*Task details*
Every line from the beginning of the data through the line containing "C35 4.6 GPa" should be reproduced exactly, and no further lines should be output.

*Working data*
First-principles data

compound  space group  case  method  result
TaI$_2$Cl$_2$  Immm  -  r²SCAN+rVV10  hole effective mass along a 1.7 m0; m*$_h$,∥c 33 m0
Rb$_3$NaNp$_2$Te$_6$  C2/m  237Np Mössbauer parameters  r²SCAN+rVV10  Np Mössbauer isomer shift with respect to NpAl$_2$ 4 mm/s
Cr$_2$Se$_2$IBr  Pmm2  -  HSE06 hybrid DFT  calculated energy band gap 0.96 eV
CsTiCl$_5$  Imm2  -  r²SCAN+rVV10 shifted to the HSE06 gap  threshold energy for direct absorption of 1 per micrometer 3.94 eV; calculated blueshift of the absorption onset from the bandgap 0.07 eV; threshold energy for direct absorption of 10 per micrometer 4.06 eV; direct-transition absorption coefficient α(589 nm) 0.00 per μm; maximum theoretical PV efficiency for a 0.5-micrometer-thick absorber (direct absorption only) 0.1 %
DyMnB$_4$  Pbam  -  r2SCAN meta-GGA  total moment (4f moments not included) 0.00 μB per formula unit
Hf$_3$Se$_4$  C2/m  -  r2SCAN meta-GGA  400–700 nm absorption cross section per volume of a sphere in water in the small-particle limit 16 μm²/μm³; 700–1350 nm absorption cross section per volume of a sphere in water in the small-particle limit 8.1 μm²/μm³
Sr$_2$Pt$_2$Sn$_3$  C2/m  -  r2SCAN meta-GGA  single-crystal elastic constant C44 41.0 GPa; single-crystal elastic constant C55 22.1 GPa; single-crystal elastic constant C66 28.8 GPa; single-crystal elastic constant C15 6.3 GPa; single-crystal elastic constant C25 -2.6 GPa; single-crystal elastic constant C35 4.6 GPa
Sc4IrAg  F-43m  -  r2SCAN meta-GGA  bare plasma frequency ω$_{pl}$ 1.24 eV; square root of the mean-square Fermi velocity 1.13 ×10⁵ m/s; ρλ 39.6 ×10⁻¹⁶ Ω m²
Sc2NiCu6  C2/m  -  r2SCAN meta-GGA  Sc 3d contribution to N(E$_F$) in states per eV per Sc atom 0.60; Ni 3d contribution to N(E$_F$) in states per eV per Ni atom 0.31; Cu 3d contribution to N(E$_F$) in states per eV per Cu atom 0.079
Ba6SbI3Br2  C2/m  -  r²SCAN+rVV10  number of 5p electrons per iodine atom in filled states 5.7; I 5p-band center vs. E$_F$ (occupied states) -5.62 eV; number of 4p electrons per bromine atom in filled states 5.7; Br 4p-band center vs. E$_F$ (occupied states) -6.40 eV
Y3Mg2Pd3In  Amm2  -  r2SCAN meta-GGA  wavelength at the reflectance minimum 400 nm; reflectivity at the dip 40 %
Mg$_3$Ni$_2$  R-3  -  r2SCAN meta-GGA  unscreened free-carrier plasma energy ħω_p 3.97 eV; smallest principal Drude plasma energy ħω_p 3.75 eV; energy of the lowest-lying plasmon 11.82 eV; LSPR quality factor −ε′/ε″ (λ = 633 nm) 0.40; opaque-surface solar absorptance α$_{sol}$ 34 %; T$_{lum}$ (film thickness 10 nm) 26 %
Mg$_2$Zn$_2$In  P4/mbm  -  r2SCAN meta-GGA  E$_{form}$ -0.07 eV per atom
Sc$_6$Hf$_2$Zr  P-6m2  -  r2SCAN meta-GGA  size of the spin moment per scandium atom with spin-orbit interaction included 0.28 Bohr magnetons; total spin mag. moment incl. SO coupling 2.82 μB per formula unit
CaInGa$_4$  P6/mmm  -  r2SCAN meta-GGA  size of the In NMR quadrupolar coupling C$_Q$ 30.1 MHz; highest nuclear quadrupole resonance frequency of indium 5.01 MHz; main component V$_{zz}$ of the EFG tensor at Ga 2.83 ×10²¹ V/m²; η$_Q$(Ga) 0.03; size of the Ga NMR quadrupolar coupling C$_Q$ 11.7 MHz; highest nuclear quadrupole resonance frequency of gallium 5.86 MHz
ordered AgGa$_{0.5}$Al$_{1.5}$  P2$_1$/m  -  r2SCAN meta-GGA  ε$_2$^inter(3 eV) 15; ε$_2$^inter(5 eV) 2.9
SrYGa$_2$  P4/mmm  -  r2SCAN meta-GGA  main component V$_{zz}$ of the EFG tensor at Ga 1.42 ×10²¹ V/m²; η$_Q$(Ga) 0.00; size of the Ga NMR quadrupolar coupling C$_Q$ 5.86 MHz; highest nuclear quadrupole resonance frequency of gallium 2.93 MHz
GdFe$_3$(BO$_3$)$_4$  P3$_1$21  -  r²SCAN+U  hole effective mass in the ab plane 3.6 m0; m*$_h$,∥c 5.5 m0
La3Ga2Ge2  C2/m  -  r2SCAN meta-GGA  L* value 75; CIELAB a* -1; colour coordinate b* 3; chroma C* 3
BiInSe$_2$  R3m  -  r²SCAN+rVV10  electron eff. mass (ab plane) 0.32 m0; electron effective mass along the c axis 0.18 m0
Ca3Cu3Zn  C2/m  -  r2SCAN meta-GGA  bare plasma frequency ω$_{pl}$ 3.67 eV; square root of the mean-square Fermi velocity 4.80 ×10⁵ m/s; ρλ 18.9 ×10⁻¹⁶ Ω m²; minimum plasma frequency 2.77 eV; plasma frequency along the direction where it is highest 4.25 eV; product of bulk resistivity and mean free path (ρ$_{0λ}$) along the optimal axis 15.1 ×10⁻¹⁶ Ω m²
Y$_4$MgSe$_7$  Cm  -  r²SCAN+rVV10 shifted to the HSE06 gap  index of refraction at 589 nm for light polarized 33° from the c-axis 2.83; refractive index for 589 nm light polarised at an angle of 18° to the a-axis 2.90; real part of the refractive index for E ∥ b at 589 nm 3.00
CsPa$_2$Br$_8$  P-1  -  r²SCAN+rVV10 shifted to the HSE06 gap  n (λ = 589 nm, E at 34° to b) 1.88; index of refraction at 589 nm for light polarized 5° from the c-axis 1.92; refractive index for 589 nm light polarised at an angle of 49° to the a-axis 2.25
LaCoRhSn$_2$  P4/nmm  -  r2SCAN meta-GGA  E$_{form}$ -0.55 eV per atom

*Reply to the exercise*
First-principles data

compound  space group  case  method  result
TaI$_2$Cl$_2$  Immm  -  r²SCAN+rVV10  hole effective mass along a 1.7 m0; m*$_h$,∥c 33 m0
Rb$_3$NaNp$_2$Te$_6$  C2/m  237Np Mössbauer parameters  r²SCAN+rVV10  Np Mössbauer isomer shift with respect to NpAl$_2$ 4 mm/s
Cr$_2$Se$_2$IBr  Pmm2  -  HSE06 hybrid DFT  calculated energy band gap 0.96 eV
CsTiCl$_5$  Imm2  -  r²SCAN+rVV10 shifted to the HSE06 gap  threshold energy for direct absorption of 1 per micrometer 3.94 eV; calculated blueshift of the absorption onset from the bandgap 0.07 eV; threshold energy for direct absorption of 10 per micrometer 4.06 eV; direct-transition absorption coefficient α(589 nm) 0.00 per μm; maximum theoretical PV efficiency for a 0.5-micrometer-thick absorber (direct absorption only) 0.1 %
DyMnB$_4$  Pbam  -  r2SCAN meta-GGA  total moment (4f moments not included) 0.00 μB per formula unit
Hf$_3$Se$_4$  C2/m  -  r2SCAN meta-GGA  400–700 nm absorption cross section per volume of a sphere in water in the small-particle limit 16 μm²/μm³; 700–1350 nm absorption cross section per volume of a sphere in water in the small-particle limit 8.1 μm²/μm³
Sr$_2$Pt$_2$Sn$_3$  C2/m  -  r2SCAN meta-GGA  single-crystal elastic constant C44 41.0 GPa; single-crystal elastic constant C55 22.1 GPa; single-crystal elastic constant C66 28.8 GPa; single-crystal elastic constant C15 6.3 GPa; single-crystal elastic constant C25 -2.6 GPa; single-crystal elastic constant C35 4.6 GPa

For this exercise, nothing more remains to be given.